Exercise instructions:
Transcribe the records in their entirety, exactly as given.

(Extracted records)
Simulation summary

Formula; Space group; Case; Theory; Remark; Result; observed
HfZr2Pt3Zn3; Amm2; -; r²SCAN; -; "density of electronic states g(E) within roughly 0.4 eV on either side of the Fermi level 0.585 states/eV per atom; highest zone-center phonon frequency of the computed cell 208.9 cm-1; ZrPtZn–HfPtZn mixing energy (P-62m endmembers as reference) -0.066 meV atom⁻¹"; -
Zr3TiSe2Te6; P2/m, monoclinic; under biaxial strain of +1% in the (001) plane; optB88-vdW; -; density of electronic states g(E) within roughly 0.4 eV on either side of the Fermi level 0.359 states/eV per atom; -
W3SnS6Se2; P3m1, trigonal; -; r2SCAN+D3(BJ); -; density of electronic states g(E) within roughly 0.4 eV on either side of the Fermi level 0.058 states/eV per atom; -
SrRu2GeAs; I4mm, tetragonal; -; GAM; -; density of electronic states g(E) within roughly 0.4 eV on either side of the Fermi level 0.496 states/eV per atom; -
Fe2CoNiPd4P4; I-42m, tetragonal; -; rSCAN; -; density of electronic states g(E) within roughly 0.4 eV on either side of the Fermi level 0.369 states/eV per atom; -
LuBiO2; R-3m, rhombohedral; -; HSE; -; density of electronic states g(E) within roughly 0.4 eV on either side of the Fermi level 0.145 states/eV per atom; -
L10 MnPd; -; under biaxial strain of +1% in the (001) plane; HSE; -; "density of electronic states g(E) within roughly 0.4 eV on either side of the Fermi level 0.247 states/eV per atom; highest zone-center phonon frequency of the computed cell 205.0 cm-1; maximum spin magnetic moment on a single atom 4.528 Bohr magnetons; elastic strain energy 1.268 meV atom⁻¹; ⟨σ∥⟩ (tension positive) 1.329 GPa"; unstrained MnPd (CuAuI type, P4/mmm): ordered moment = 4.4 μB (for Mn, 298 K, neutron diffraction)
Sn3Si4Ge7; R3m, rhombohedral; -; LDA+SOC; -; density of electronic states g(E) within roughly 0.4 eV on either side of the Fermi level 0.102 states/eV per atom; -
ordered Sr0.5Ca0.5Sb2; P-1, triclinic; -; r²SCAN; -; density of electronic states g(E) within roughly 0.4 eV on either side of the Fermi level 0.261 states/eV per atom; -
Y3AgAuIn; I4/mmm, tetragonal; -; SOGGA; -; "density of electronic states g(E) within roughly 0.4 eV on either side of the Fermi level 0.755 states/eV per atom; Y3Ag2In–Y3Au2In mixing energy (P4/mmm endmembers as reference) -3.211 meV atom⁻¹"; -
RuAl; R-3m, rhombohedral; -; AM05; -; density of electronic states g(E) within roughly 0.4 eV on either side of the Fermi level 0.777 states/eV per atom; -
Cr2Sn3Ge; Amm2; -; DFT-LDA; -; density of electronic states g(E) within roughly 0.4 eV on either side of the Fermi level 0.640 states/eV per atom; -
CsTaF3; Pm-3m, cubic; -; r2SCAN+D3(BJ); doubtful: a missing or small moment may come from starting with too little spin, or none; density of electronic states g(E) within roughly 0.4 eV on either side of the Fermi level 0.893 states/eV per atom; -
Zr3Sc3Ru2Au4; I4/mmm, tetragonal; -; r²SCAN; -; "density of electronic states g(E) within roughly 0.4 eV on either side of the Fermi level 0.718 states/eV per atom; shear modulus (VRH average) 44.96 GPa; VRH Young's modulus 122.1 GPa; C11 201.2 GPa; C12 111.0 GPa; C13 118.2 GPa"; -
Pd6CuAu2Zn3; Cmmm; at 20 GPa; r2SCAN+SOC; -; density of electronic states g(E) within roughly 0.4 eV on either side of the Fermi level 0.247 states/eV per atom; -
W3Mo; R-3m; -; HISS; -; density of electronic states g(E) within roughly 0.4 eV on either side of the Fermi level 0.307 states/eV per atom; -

Your response:
Simulation summary

Formula; Space group; Case; Theory; Remark; Result; observed
HfZr2Pt3Zn3; Amm2; -; r²SCAN; -; "density of electronic states g(E) within roughly 0.4 eV on either side of the Fermi level 0.585 states/eV per atom; highest zone-center phonon frequency of the computed cell 208.9 cm-1; ZrPtZn–HfPtZn mixing energy (P-62m endmembers as reference) -0.066 meV atom⁻¹"; -
Zr3TiSe2Te6; P2/m, monoclinic; under biaxial strain of +1% in the (001) plane; optB88-vdW; -; density of electronic states g(E) within roughly 0.4 eV on either side of the Fermi level 0.359 states/eV per atom; -
W3SnS6Se2; P3m1, trigonal; -; r2SCAN+D3(BJ); -; density of electronic states g(E) within roughly 0.4 eV on either side of the Fermi level 0.058 states/eV per atom; -
SrRu2GeAs; I4mm, tetragonal; -; GAM; -; density of electronic states g(E) within roughly 0.4 eV on either side of the Fermi level 0.496 states/eV per atom; -
Fe2CoNiPd4P4; I-42m, tetragonal; -; rSCAN; -; density of electronic states g(E) within roughly 0.4 eV on either side of the Fermi level 0.369 states/eV per atom; -
LuBiO2; R-3m, rhombohedral; -; HSE; -; density of electronic states g(E) within roughly 0.4 eV on either side of the Fermi level 0.145 states/eV per atom; -
L10 MnPd; -; under biaxial strain of +1% in the (001) plane; HSE; -; "density of electronic states g(E) within roughly 0.4 eV on either side of the Fermi level 0.247 states/eV per atom; highest zone-center phonon frequency of the computed cell 205.0 cm-1; maximum spin magnetic moment on a single atom 4.528 Bohr magnetons; elastic strain energy 1.268 meV atom⁻¹; ⟨σ∥⟩ (tension positive) 1.329 GPa"; unstrained MnPd (CuAuI type, P4/mmm): ordered moment = 4.4 μB (for Mn, 298 K, neutron diffraction)
Sn3Si4Ge7; R3m, rhombohedral; -; LDA+SOC; -; density of electronic states g(E) within roughly 0.4 eV on either side of the Fermi level 0.102 states/eV per atom; -
ordered Sr0.5Ca0.5Sb2; P-1, triclinic; -; r²SCAN; -; density of electronic states g(E) within roughly 0.4 eV on either side of the Fermi level 0.261 states/eV per atom; -
Y3AgAuIn; I4/mmm, tetragonal; -; SOGGA; -; "density of electronic states g(E) within roughly 0.4 eV on either side of the Fermi level 0.755 states/eV per atom; Y3Ag2In–Y3Au2In mixing energy (P4/mmm endmembers as reference) -3.211 meV atom⁻¹"; -
RuAl; R-3m, rhombohedral; -; AM05; -; density of electronic states g(E) within roughly 0.4 eV on either side of the Fermi level 0.777 states/eV per atom; -
Cr2Sn3Ge; Amm2; -; DFT-LDA; -; density of electronic states g(E) within roughly 0.4 eV on either side of the Fermi level 0.640 states/eV per atom; -
CsTaF3; Pm-3m, cubic; -; r2SCAN+D3(BJ); doubtful: a missing or small moment may come from starting with too little spin, or none; density of electronic states g(E) within roughly 0.4 eV on either side of the Fermi level 0.893 states/eV per atom; -
Zr3Sc3Ru2Au4; I4/mmm, tetragonal; -; r²SCAN; -; "density of electronic states g(E) within roughly 0.4 eV on either side of the Fermi level 0.718 states/eV per atom; shear modulus (VRH average) 44.96 GPa; VRH Young's modulus 122.1 GPa; C11 201.2 GPa; C12 111.0 GPa; C13 118.2 GPa"; -
Pd6CuAu2Zn3; Cmmm; at 20 GPa; r2SCAN+SOC; -; density of electronic states g(E) within roughly 0.4 eV on either side of the Fermi level 0.247 states/eV per atom; -
W3Mo; R-3m; -; HISS; -; density of electronic states g(E) within roughly 0.4 eV on either side of the Fermi level 0.307 states/eV per atom; -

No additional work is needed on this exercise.